### WHAT THE TASK REQUIRES
Produce as output only the lines below starting at the line with "In 2.177 2.18 22.893" and continuing through the line with "As 10.873 4.359 24.381", each one exactly as written.

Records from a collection
☆ ☆ ☆ ☆ ☆
Relaxed point defects in In7As6Te2Na (P-4m2)

Each is one defect in a periodic cell, named by the atoms that it adds and removes. Nearby atoms may have rearranged, and its site needn't be the most stable one. Unless it was free, the lattice is the bulk crystal's, which may come from another functional.

One interstitial Te atom (As30In35Na5Te11, charge -1, atomic moments summing to 0.6 μB), relaxed in r2SCAN:
81
Lattice="8.7156 -4.3578 0 4.3578 8.7156 0 0 0 25.8782" pbc="T T T"
In 4.355 -0.007 0.002
In 8.717 0.009 0.004
In 8.715 4.359 -0.002
As 8.711 -2.179 1.489
As 4.362 2.178 1.488
As 8.72 2.183 1.5
As 4.359 6.538 1.488
As 8.711 6.535 1.499
In 6.534 -2.176 2.994
In 2.178 2.178 2.979
In 6.538 2.175 2.994
In 10.905 2.166 2.995
In 6.528 6.55 2.997
As 2.204 0.016 4.487
As 6.537 0.001 4.492
As 10.867 -0.016 4.487
As 6.523 4.362 4.467
As 10.908 4.353 4.467
In 8.714 4.357 5.941
In 8.732 -4.315 5.966
In 4.373 0 6.019
In 8.701 0.003 6.02
In 4.34 4.315 5.965
As 4.357 6.538 7.365
As 8.704 -2.173 7.516
As 4.372 2.176 7.516
As 8.667 2.215 7.462
As 8.767 6.503 7.46
In 10.907 2.26 8.858
In 6.527 6.458 8.853
In 2.181 2.187 9.02
In 6.536 -2.175 9.06
In 6.54 2.18 9.061
Te 2.194 -0.14 10.577
Te 10.884 0.151 10.584
Te 6.536 0.002 10.805
Te 10.918 4.34 10.75
Te 6.519 4.381 10.75
Na 0.045 0.031 12.931
Te 2.187 2.146 12.939
Na 4.313 4.295 12.918
Na 8.719 4.352 12.932
Na 8.768 -0.067 12.952
Na 4.315 0.025 12.965
Te 4.382 -2.18 15.127
Te 8.697 2.155 15.116
Te 4.361 6.521 15.08
Te 8.57 -2.195 15.295
Te 4.503 2.175 15.297
In 10.891 2.179 16.816
In 6.543 6.537 16.819
In 2.177 2.176 16.857
In 6.459 -2.172 17.021
In 6.622 2.181 17.015
As 2.179 -0.012 18.362
As 10.895 0.011 18.359
As 10.861 4.304 18.418
As 6.574 4.414 18.42
As 6.536 0.004 18.501
In 4.322 0.019 19.908
In 8.752 -0.016 19.904
In 4.357 4.371 19.853
In 8.718 4.359 19.938
In 4.36 8.7 19.856
As 4.363 -2.163 21.407
As 8.73 -2.204 21.386
As 4.341 2.206 21.387
As 8.71 2.164 21.406
As 4.358 6.536 21.381
In 6.55 -2.168 22.881
In 2.177 2.18 22.893
In 6.523 2.17 22.879
In 10.899 2.18 22.879
In 6.532 6.533 22.882
As 2.177 -0.004 24.383
As 6.537 0.002 24.389
As 10.895 0.004 24.386
As 6.538 4.352 24.376
As 10.892 4.362 24.374
In 4.365 4.356 25.874
In 13.065 4.359 25.871

One interstitial As atom (As31In35Na5Te10, charge +1), relaxed in r2SCAN:
81
Lattice="8.7156 -4.3578 0 4.3578 8.7156 0 0 0 25.8782" pbc="T T T"
In 4.36 0.001 0.047
In 8.719 -0.006 0.029
In 4.354 4.366 0.035
In 8.702 4.354 0.025
In 13.052 4.364 0.027
As 8.72 -2.179 1.528
As 4.366 2.185 1.527
As 8.712 2.176 1.519
As 4.352 6.545 1.525
As 8.722 6.529 1.525
In 6.544 -2.183 3.036
In 2.19 2.185 3.031
In 6.543 2.173 3.036
In 10.888 2.189 3.03
In 6.539 6.54 3.023
As 2.2 0.003 4.519
As 6.551 -0.008 4.537
As 10.892 0.011 4.525
As 6.537 4.359 4.517
As 10.906 4.359 4.54
In 0.029 0.008 6.023
In 4.372 -0.017 6.036
In 8.728 -0.004 6.046
In 4.359 4.377 6.018
In 8.71 4.359 6.023
As 8.737 -2.188 7.55
As 4.344 2.188 7.493
As 8.721 2.185 7.532
As 8.707 6.518 7.544
As 4.42 6.552 7.527
In 6.543 -2.21 9.015
In 2.202 2.14 9.045
In 6.513 2.222 8.985
In 10.936 2.208 8.973
In 6.56 6.553 9.105
Te 6.341 0.019 10.663
Te 2.356 4.378 10.688
Te 6.587 4.333 10.822
Te 10.996 4.335 10.776
Te 2.253 0.009 10.861
Na 8.678 0.321 12.293
Na 8.823 4.081 12.82
Na 4.368 4.157 12.94
Na 4.44 8.601 12.925
Na 4.498 -0.43 13.048
Te 7.656 -1.968 14.367
As 9.822 -0.64 14.808
Te 4.437 1.947 15.065
Te 8.446 6.04 15.128
Te 4.223 6.411 15.082
Te 8.811 1.837 15.251
In 6.303 -2.214 16.813
In 6.464 2.087 16.946
In 2.288 2.393 16.869
In 6.355 6.511 16.869
In 10.994 2.198 17.061
As 2.099 0.076 18.235
As 6.501 -0.094 18.387
As 6.501 4.327 18.374
As 10.894 4.417 18.409
As 2.234 4.394 18.549
In 4.269 -0.007 19.834
In 0.025 0.031 19.893
In 8.685 -0.031 19.934
In 8.682 4.352 19.889
In 4.427 4.341 20.018
As 8.707 -2.191 21.424
As 4.345 2.122 21.408
As 8.686 2.174 21.38
As 8.669 6.545 21.357
As 4.376 6.575 21.404
In 6.495 -2.178 22.887
In 2.177 2.175 22.932
In 6.525 2.156 22.922
In 10.884 2.181 22.884
In 6.535 6.554 22.933
As 2.177 0.005 24.426
As 6.533 -0.017 24.406
As 10.896 0.01 24.39
As 6.523 4.354 24.391
As 10.873 4.359 24.381

One interstitial As atom (As31In35Na5Te10, charge +3), relaxed in r2SCAN:
81
Lattice="8.7156 -4.3578 0 4.3578 8.7156 0 0 0 25.8782" pbc="T T T"
As 4.372 -2.176 1.461
As 8.723 -2.167 1.468
As 4.371 2.178 1.471
As 8.731 2.185 1.47
As 4.38 6.53 1.465
In 6.541 -2.186 2.931
In 2.189 2.195 2.925
In 6.551 2.186 2.935
In 10.915 2.174 2.92
In 6.559 6.557 2.931
As 2.176 0.028 4.464
As 6.521 -0.009 4.459
As 10.913 4.339 4.46
As 2.186 4.366 4.492
As 6.571 4.38 4.462
In 0.005 0.007 5.929
In 8.697 0.015 5.91
In 4.342 0.066 5.925
In 4.391 4.347 5.907
In 8.749 4.296 5.925
As 4.367 -2.177 7.361
As 8.635 2.137 7.492
As 4.434 2.228 7.492
As 8.709 -2.181 7.617
As 4.364 6.554 7.621
In 6.389 -1.956 8.973
In 10.754 1.981 8.992
In 2.31 2.381 8.991
In 6.694 6.326 8.96
In 6.532 2.184 9.091
As 13.067 4.35 9.355
Te 2.307 -0.021 10.702
Te 10.752 4.384 10.706
Te 6.2 0.048 10.875
Te 10.869 0.001 10.934
Te 6.816 4.326 10.869
Na 8.498 -0.09 12.953
Na 4.511 4.444 12.96
Na 13.049 4.365 13.051
Na 4.224 0.061 13.344
Na 8.786 4.214 13.299
Te 8.753 -2.202 15.097
Te 8.742 1.956 15.146
Te 4.403 2.363 15.124
Te 8.752 6.486 15.14
Te 4.395 6.571 15.092
In 6.588 -2.188 16.872
In 2.217 2.2 16.856
In 6.566 2.175 16.884
In 10.939 2.16 16.858
In 6.556 6.537 16.872
As 2.207 0.012 18.335
As 10.922 4.342 18.342
As 6.551 -0.01 18.357
As 2.21 4.358 18.368
As 6.566 4.359 18.357
In 0.028 -0.001 19.84
In 8.736 0.005 19.849
In 8.746 4.361 19.848
In 4.374 -0.007 19.852
In 4.388 4.349 19.859
As 8.734 -2.181 21.341
As 8.737 2.182 21.345
As 4.384 6.538 21.344
As 4.377 -2.181 21.352
As 4.378 2.171 21.351
In 6.559 -2.175 22.836
In 2.195 2.18 22.834
In 6.559 2.18 22.833
In 10.918 2.182 22.833
In 6.555 6.535 22.841
As 6.555 0.004 24.344
As 2.196 4.361 24.348
As 6.553 4.355 24.346
As 2.195 0.003 24.35
As 10.912 4.359 24.35
In 0.016 0.002 25.83
In 4.378 0.002 25.821
In 8.729 0.006 25.822
In 4.378 4.354 25.821
In 8.729 4.361 25.822

One interstitial As atom (As31In35Na5Te10, charge -1), relaxed in r2SCAN:
81
Lattice="8.7156 -4.3578 0 4.3578 8.7156 0 0 0 25.8782" pbc="T T T"
In 4.323 0.015 0.011
In 8.674 0.022 0.023
In 4.327 4.367 0.016
In 8.683 4.375 0.01
In 13.039 4.369 0.019
As 4.359 -2.164 1.519
As 8.715 -2.161 1.523
As 4.356 2.191 1.525
As 8.713 2.202 1.527
As 4.358 6.55 1.523
In 6.542 -2.161 3.027
In 2.184 2.209 3.032
In 6.544 2.197 3.033
In 10.901 2.206 3.029
In 6.544 6.564 3.024
As 2.23 0.028 4.532
As 6.569 0.013 4.532
As 2.219 4.391 4.534
As 6.591 4.384 4.519
As 10.962 4.382 4.534
In 8.758 0.011 6.036
In 4.422 4.396 6.023
In 8.783 4.396 6.021
In 0.075 0.024 6.059
In 4.407 0.037 6.06
As 4.404 -2.156 7.542
As 4.373 2.237 7.532
As 8.706 2.21 7.491
As 4.435 6.554 7.543
As 8.778 -2.155 7.561
In 10.895 2.15 8.942
In 6.542 2.263 9.047
In 6.584 -2.126 9.056
In 2.223 2.211 9.106
In 6.603 6.554 9.096
Te 11.156 4.298 10.628
Te 6.882 0.103 10.71
Te 2.681 0.019 10.773
Te 2.504 4.418 10.778
Te 6.82 4.397 10.859
Na 4.805 8.167 12.627
Na 9.069 0.043 12.918
Na 9.223 4.484 13.004
Na 5.053 -0.29 13.112
Na 4.661 4.26 13.09
Te 7.633 -2.553 13.4
Te 4.202 2.01 15.064
Te 8.559 2.297 15.063
Te 8.561 6.453 15.25
Te 4.265 6.557 15.155
As 8.515 -1.409 15.559
In 1.919 1.996 16.75
In 6.366 2.13 16.829
In 10.734 2.122 16.827
In 6.451 -2.178 16.936
In 6.408 6.477 16.948
As 10.792 -0.097 18.294
As 2.067 -0.049 18.421
As 6.383 0.025 18.445
As 6.402 4.28 18.394
As 10.794 4.303 18.358
In 8.635 0.007 19.828
In 4.235 0.032 19.93
In 4.208 4.343 19.856
In 8.617 4.335 19.853
In 12.954 4.342 19.88
As 8.634 -2.171 21.366
As 4.253 2.204 21.425
As 8.65 2.166 21.378
As 4.279 6.519 21.382
As 8.641 6.52 21.374
In 6.47 -2.177 22.872
In 2.078 2.187 22.901
In 6.471 2.18 22.871
In 10.827 2.178 22.883
In 6.469 6.529 22.872
As 2.133 -0.004 24.39
As 6.495 0.005 24.388
As 10.847 0.01 24.407
As 6.499 4.358 24.391
As 10.859 4.364 24.389

One interstitial As atom (As31In35Na5Te10, charge -3), relaxed in r2SCAN:
81
Lattice="8.7156 -4.3578 0 4.3578 8.7156 0 0 0 25.8782" pbc="T T T"
In 4.358 -0.01 0.002
In 8.716 0.012 0.004
As 8.711 -2.179 1.484
As 4.361 2.178 1.486
As 8.718 2.187 1.502
As 4.355 6.539 1.488
As 8.711 6.53 1.501
In 6.538 -2.182 3.004
In 2.177 2.179 2.994
In 6.533 2.183 3.006
In 10.901 2.171 3.013
In 6.527 6.549 3.01
As 2.202 0.014 4.503
As 6.536 0.002 4.498
As 10.869 -0.012 4.503
As 6.524 4.363 4.485
As 10.904 4.357 4.487
In 0.007 0.014 6.001
In 4.378 -0.013 6.043
In 8.695 0.017 6.043
In 4.347 4.347 5.997
In 8.713 4.36 5.999
As 4.351 6.537 7.441
As 8.72 -2.178 7.528
As 4.353 2.184 7.525
As 8.69 2.204 7.52
As 8.74 6.515 7.52
In 10.916 2.078 8.996
In 6.509 6.637 8.984
In 6.546 -2.197 9.064
In 2.18 2.181 9.089
In 6.527 2.2 9.06
Te 6.534 0.003 10.801
Te 10.909 4.312 10.763
Te 6.536 4.408 10.754
Te 2.209 -0.001 10.861
Te 10.868 -0.002 10.871
As 2.187 2.164 12.849
Na 8.717 -4.349 12.926
Na 4.378 4.323 12.917
Na 8.718 4.354 12.941
Na 4.353 -0.019 12.974
Na 8.715 -0.008 12.972
Te 8.756 -2.193 15.031
Te 4.318 2.168 15.026
Te 4.422 -2.189 15.133
Te 8.658 2.173 15.126
Te 4.365 6.523 15.093
In 2.18 2.174 16.826
In 10.864 2.162 16.813
In 6.576 6.546 16.82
☆ ☆ ☆ ☆ ☆
### SOLUTION
In 2.177 2.18 22.893
In 6.523 2.17 22.879
In 10.899 2.18 22.879
In 6.532 6.533 22.882
As 2.177 -0.004 24.383
As 6.537 0.002 24.389
As 10.895 0.004 24.386
As 6.538 4.352 24.376
As 10.892 4.362 24.374
In 4.365 4.356 25.874
In 13.065 4.359 25.871

One interstitial As atom (As31In35Na5Te10, charge +1), relaxed in r2SCAN:
81
Lattice="8.7156 -4.3578 0 4.3578 8.7156 0 0 0 25.8782" pbc="T T T"
In 4.36 0.001 0.047
In 8.719 -0.006 0.029
In 4.354 4.366 0.035
In 8.702 4.354 0.025
In 13.052 4.364 0.027
As 8.72 -2.179 1.528
As 4.366 2.185 1.527
As 8.712 2.176 1.519
As 4.352 6.545 1.525
As 8.722 6.529 1.525
In 6.544 -2.183 3.036
In 2.19 2.185 3.031
In 6.543 2.173 3.036
In 10.888 2.189 3.03
In 6.539 6.54 3.023
As 2.2 0.003 4.519
As 6.551 -0.008 4.537
As 10.892 0.011 4.525
As 6.537 4.359 4.517
As 10.906 4.359 4.54
In 0.029 0.008 6.023
In 4.372 -0.017 6.036
In 8.728 -0.004 6.046
In 4.359 4.377 6.018
In 8.71 4.359 6.023
As 8.737 -2.188 7.55
As 4.344 2.188 7.493
As 8.721 2.185 7.532
As 8.707 6.518 7.544
As 4.42 6.552 7.527
In 6.543 -2.21 9.015
In 2.202 2.14 9.045
In 6.513 2.222 8.985
In 10.936 2.208 8.973
In 6.56 6.553 9.105
Te 6.341 0.019 10.663
Te 2.356 4.378 10.688
Te 6.587 4.333 10.822
Te 10.996 4.335 10.776
Te 2.253 0.009 10.861
Na 8.678 0.321 12.293
Na 8.823 4.081 12.82
Na 4.368 4.157 12.94
Na 4.44 8.601 12.925
Na 4.498 -0.43 13.048
Te 7.656 -1.968 14.367
As 9.822 -0.64 14.808
Te 4.437 1.947 15.065
Te 8.446 6.04 15.128
Te 4.223 6.411 15.082
Te 8.811 1.837 15.251
In 6.303 -2.214 16.813
In 6.464 2.087 16.946
In 2.288 2.393 16.869
In 6.355 6.511 16.869
In 10.994 2.198 17.061
As 2.099 0.076 18.235
As 6.501 -0.094 18.387
As 6.501 4.327 18.374
As 10.894 4.417 18.409
As 2.234 4.394 18.549
In 4.269 -0.007 19.834
In 0.025 0.031 19.893
In 8.685 -0.031 19.934
In 8.682 4.352 19.889
In 4.427 4.341 20.018
As 8.707 -2.191 21.424
As 4.345 2.122 21.408
As 8.686 2.174 21.38
As 8.669 6.545 21.357
As 4.376 6.575 21.404
In 6.495 -2.178 22.887
In 2.177 2.175 22.932
In 6.525 2.156 22.922
In 10.884 2.181 22.884
In 6.535 6.554 22.933
As 2.177 0.005 24.426
As 6.533 -0.017 24.406
As 10.896 0.01 24.39
As 6.523 4.354 24.391
As 10.873 4.359 24.381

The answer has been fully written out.